● HOW TO COMPLETE THIS TASK
The line with "Al(CH3)I2 (remark: not checked against measurements).", the line with "Q: What does RPBE//rev-vdW-DF2", and all lines between them in the material below: return these exactly, and no others.

________________________________________

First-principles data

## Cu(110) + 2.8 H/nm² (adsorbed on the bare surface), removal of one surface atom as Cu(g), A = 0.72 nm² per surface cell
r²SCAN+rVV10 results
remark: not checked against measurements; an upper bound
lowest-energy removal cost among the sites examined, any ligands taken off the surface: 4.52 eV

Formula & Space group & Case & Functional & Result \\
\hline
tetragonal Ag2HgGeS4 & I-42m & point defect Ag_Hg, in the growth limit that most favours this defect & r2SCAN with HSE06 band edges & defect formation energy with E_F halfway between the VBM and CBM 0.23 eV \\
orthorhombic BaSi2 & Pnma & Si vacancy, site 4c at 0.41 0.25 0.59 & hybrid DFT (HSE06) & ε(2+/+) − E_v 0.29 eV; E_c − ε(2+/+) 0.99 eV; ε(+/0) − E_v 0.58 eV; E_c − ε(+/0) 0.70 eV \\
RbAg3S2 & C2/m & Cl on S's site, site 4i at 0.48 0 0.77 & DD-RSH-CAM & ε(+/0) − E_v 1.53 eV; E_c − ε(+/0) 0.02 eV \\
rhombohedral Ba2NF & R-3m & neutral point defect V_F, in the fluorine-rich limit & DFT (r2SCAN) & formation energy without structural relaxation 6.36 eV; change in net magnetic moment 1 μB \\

________________________________________

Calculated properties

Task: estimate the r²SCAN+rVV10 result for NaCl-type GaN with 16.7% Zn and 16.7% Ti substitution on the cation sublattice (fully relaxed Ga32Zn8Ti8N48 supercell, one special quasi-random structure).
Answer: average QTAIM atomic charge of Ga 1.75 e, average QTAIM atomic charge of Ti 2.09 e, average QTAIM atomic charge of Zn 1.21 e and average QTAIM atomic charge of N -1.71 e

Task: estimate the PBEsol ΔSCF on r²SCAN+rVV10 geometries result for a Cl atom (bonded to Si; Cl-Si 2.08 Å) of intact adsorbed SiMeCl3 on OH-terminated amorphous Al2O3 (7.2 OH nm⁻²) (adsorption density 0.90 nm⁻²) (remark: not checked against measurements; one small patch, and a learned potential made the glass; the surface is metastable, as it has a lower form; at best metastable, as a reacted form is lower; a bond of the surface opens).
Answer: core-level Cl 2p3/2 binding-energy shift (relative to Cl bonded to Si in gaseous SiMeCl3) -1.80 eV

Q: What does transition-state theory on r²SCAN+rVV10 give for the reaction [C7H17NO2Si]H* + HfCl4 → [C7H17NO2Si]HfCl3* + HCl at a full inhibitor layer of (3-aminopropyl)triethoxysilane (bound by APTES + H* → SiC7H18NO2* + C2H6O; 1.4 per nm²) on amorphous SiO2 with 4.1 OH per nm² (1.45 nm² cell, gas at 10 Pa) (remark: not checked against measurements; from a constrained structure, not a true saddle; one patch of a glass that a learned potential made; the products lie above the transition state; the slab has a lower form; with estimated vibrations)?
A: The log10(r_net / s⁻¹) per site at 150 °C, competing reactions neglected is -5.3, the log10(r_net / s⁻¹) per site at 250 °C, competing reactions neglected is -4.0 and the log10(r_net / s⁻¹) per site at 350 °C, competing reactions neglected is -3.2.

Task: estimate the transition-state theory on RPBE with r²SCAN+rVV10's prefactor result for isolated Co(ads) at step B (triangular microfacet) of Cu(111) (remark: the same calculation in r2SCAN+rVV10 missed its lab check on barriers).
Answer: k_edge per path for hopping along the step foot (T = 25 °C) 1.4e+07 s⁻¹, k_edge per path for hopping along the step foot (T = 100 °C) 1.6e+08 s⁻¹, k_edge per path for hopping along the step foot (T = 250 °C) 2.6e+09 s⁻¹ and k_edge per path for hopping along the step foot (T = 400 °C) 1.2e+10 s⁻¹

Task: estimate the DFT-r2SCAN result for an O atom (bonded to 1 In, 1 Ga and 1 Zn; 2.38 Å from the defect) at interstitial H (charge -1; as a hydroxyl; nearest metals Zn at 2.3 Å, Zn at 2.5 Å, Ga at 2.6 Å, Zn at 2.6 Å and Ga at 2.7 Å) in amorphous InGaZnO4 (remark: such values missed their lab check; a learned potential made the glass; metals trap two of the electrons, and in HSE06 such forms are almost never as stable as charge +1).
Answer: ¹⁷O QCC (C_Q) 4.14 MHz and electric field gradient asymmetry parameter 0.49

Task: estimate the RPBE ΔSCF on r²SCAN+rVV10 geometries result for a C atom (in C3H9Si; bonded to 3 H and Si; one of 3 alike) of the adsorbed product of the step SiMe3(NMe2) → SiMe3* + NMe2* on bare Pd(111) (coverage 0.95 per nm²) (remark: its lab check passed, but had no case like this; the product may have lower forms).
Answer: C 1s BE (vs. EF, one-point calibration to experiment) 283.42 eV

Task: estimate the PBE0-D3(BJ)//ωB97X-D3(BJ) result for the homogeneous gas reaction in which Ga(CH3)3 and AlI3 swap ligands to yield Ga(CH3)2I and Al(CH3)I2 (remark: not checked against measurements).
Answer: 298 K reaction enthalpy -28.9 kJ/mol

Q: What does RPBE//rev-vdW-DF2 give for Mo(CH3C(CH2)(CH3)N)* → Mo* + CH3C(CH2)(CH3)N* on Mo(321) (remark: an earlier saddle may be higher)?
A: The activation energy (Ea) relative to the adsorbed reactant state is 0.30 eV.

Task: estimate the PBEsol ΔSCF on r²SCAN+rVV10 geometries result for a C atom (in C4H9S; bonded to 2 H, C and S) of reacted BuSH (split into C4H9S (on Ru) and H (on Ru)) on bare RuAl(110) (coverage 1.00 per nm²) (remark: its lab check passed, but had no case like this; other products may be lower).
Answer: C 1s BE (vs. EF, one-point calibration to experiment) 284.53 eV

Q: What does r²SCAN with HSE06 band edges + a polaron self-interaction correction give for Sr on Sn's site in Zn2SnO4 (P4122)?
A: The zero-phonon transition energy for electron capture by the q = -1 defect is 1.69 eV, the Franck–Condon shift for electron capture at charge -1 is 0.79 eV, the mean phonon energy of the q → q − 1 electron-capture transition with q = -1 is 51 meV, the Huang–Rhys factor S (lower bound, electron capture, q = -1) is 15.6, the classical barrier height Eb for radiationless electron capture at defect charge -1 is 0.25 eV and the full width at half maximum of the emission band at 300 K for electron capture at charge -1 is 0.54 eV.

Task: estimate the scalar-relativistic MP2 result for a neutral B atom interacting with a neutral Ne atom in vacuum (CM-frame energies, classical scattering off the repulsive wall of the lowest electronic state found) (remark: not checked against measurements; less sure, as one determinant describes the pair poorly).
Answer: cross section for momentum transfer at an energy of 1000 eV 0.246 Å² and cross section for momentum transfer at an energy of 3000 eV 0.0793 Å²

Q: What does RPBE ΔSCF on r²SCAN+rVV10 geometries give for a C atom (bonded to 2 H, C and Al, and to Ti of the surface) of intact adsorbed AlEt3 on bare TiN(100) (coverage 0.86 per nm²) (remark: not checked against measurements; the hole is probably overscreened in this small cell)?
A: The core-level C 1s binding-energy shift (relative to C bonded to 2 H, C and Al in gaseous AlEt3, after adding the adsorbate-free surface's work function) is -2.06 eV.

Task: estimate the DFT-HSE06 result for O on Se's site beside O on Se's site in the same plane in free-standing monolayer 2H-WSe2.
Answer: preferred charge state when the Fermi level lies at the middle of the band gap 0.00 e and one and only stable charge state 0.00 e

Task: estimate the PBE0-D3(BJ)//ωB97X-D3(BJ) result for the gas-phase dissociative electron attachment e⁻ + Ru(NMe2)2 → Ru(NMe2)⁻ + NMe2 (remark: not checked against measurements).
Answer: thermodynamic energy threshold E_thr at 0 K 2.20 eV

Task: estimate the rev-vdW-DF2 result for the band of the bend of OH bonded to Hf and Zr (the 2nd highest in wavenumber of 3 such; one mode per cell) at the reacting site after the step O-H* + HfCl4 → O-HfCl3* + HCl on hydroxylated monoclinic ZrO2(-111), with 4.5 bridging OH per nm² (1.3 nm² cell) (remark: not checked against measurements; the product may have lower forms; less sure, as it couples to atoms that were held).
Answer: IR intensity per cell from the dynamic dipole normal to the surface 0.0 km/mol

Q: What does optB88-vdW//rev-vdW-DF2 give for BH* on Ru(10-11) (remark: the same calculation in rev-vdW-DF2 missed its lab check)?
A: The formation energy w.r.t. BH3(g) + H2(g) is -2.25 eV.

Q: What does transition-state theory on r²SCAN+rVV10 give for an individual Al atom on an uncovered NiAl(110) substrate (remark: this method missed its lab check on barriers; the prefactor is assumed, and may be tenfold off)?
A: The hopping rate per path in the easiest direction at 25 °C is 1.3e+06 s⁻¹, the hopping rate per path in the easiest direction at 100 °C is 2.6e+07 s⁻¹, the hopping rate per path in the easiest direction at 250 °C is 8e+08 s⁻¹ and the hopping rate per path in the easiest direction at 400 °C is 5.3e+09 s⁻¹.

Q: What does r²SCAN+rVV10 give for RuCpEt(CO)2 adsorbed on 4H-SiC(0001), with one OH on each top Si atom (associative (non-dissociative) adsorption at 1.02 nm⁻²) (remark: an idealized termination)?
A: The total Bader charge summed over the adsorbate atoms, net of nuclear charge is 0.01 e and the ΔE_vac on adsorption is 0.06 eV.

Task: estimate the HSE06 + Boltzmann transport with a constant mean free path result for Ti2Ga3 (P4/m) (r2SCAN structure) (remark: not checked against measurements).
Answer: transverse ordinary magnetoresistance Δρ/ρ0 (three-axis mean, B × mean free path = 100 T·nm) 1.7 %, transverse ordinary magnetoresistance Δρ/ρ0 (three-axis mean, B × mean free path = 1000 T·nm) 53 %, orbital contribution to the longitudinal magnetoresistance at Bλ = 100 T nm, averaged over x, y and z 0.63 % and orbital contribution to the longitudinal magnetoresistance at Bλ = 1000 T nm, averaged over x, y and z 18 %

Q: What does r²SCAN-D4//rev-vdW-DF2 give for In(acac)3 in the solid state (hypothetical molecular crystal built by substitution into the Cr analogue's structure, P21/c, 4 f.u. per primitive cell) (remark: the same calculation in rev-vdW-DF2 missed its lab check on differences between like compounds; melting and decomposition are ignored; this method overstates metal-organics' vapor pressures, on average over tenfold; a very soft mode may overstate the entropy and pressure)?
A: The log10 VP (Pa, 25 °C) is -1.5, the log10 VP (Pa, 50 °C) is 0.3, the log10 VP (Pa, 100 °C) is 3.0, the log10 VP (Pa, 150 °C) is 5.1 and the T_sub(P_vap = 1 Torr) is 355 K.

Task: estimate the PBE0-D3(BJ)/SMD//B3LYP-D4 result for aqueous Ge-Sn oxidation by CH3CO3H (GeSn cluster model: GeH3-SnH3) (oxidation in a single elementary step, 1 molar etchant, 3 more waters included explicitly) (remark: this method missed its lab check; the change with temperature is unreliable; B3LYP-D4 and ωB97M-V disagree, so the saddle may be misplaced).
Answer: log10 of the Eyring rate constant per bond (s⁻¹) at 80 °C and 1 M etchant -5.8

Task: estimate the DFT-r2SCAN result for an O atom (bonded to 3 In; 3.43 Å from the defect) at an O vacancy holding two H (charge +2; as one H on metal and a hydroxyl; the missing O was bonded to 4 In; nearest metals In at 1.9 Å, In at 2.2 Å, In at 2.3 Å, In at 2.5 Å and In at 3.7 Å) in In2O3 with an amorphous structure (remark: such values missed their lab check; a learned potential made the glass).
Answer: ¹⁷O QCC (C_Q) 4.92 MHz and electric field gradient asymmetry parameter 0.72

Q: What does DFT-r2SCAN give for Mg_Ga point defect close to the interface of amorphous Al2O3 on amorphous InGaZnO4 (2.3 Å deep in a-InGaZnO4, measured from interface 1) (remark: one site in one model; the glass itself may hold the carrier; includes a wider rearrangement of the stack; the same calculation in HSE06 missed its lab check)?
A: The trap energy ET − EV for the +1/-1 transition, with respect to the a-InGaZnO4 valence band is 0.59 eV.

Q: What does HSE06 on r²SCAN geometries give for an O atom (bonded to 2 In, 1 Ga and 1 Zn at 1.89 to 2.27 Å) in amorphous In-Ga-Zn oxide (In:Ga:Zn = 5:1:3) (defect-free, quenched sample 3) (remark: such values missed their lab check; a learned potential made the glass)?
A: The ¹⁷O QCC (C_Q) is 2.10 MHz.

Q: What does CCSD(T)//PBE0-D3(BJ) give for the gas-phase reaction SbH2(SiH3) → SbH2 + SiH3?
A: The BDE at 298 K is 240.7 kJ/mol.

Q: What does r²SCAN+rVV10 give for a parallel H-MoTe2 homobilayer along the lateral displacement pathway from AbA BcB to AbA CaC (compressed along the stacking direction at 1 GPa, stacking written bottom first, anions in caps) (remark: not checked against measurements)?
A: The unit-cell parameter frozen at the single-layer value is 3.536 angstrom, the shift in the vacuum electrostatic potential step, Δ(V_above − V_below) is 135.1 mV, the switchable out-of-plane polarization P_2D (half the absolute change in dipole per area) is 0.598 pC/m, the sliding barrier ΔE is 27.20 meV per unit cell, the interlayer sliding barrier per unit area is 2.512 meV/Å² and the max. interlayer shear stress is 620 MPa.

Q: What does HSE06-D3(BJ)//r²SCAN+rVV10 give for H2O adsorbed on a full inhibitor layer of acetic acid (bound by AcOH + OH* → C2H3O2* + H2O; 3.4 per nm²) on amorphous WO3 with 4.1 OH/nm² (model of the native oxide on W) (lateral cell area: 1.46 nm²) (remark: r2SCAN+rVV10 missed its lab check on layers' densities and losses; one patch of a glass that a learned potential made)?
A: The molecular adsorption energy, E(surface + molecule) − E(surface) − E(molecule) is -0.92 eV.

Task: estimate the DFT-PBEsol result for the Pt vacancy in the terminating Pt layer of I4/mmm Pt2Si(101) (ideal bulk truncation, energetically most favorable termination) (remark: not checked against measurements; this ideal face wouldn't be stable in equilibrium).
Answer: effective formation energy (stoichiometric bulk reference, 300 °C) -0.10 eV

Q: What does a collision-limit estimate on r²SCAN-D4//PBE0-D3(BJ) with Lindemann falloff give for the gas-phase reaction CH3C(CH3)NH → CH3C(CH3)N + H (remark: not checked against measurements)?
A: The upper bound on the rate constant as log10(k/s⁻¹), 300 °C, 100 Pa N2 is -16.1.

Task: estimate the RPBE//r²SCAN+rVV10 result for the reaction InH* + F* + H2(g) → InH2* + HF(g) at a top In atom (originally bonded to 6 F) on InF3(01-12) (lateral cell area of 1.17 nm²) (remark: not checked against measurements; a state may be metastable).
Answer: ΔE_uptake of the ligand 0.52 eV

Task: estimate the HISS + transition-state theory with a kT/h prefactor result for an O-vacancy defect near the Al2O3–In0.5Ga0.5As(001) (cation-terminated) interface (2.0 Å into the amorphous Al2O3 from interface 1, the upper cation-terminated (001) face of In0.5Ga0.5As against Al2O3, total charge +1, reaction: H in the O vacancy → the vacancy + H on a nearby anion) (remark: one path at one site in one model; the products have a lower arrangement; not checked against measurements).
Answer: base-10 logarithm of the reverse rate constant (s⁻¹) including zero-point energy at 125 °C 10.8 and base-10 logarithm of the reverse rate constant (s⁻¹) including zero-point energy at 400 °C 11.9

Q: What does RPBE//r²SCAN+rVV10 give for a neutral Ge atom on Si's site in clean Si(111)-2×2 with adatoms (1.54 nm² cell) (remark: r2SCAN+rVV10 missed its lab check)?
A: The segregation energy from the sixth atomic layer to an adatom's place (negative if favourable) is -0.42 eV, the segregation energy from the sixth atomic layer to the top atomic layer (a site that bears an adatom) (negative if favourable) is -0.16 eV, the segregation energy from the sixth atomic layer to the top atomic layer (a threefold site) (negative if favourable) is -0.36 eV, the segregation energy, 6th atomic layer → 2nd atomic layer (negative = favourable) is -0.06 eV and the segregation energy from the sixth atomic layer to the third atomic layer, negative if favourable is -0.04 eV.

________________________________________

● EXERCISE ANSWER
Task: estimate the PBE0-D3(BJ)//ωB97X-D3(BJ) result for the homogeneous gas reaction in which Ga(CH3)3 and AlI3 swap ligands to yield Ga(CH3)2I and Al(CH3)I2 (remark: not checked against measurements).
Answer: 298 K reaction enthalpy -28.9 kJ/mol

Q: What does RPBE//rev-vdW-DF2 give for Mo(CH3C(CH2)(CH3)N)* → Mo* + CH3C(CH2)(CH3)N* on Mo(321) (remark: an earlier saddle may be higher)?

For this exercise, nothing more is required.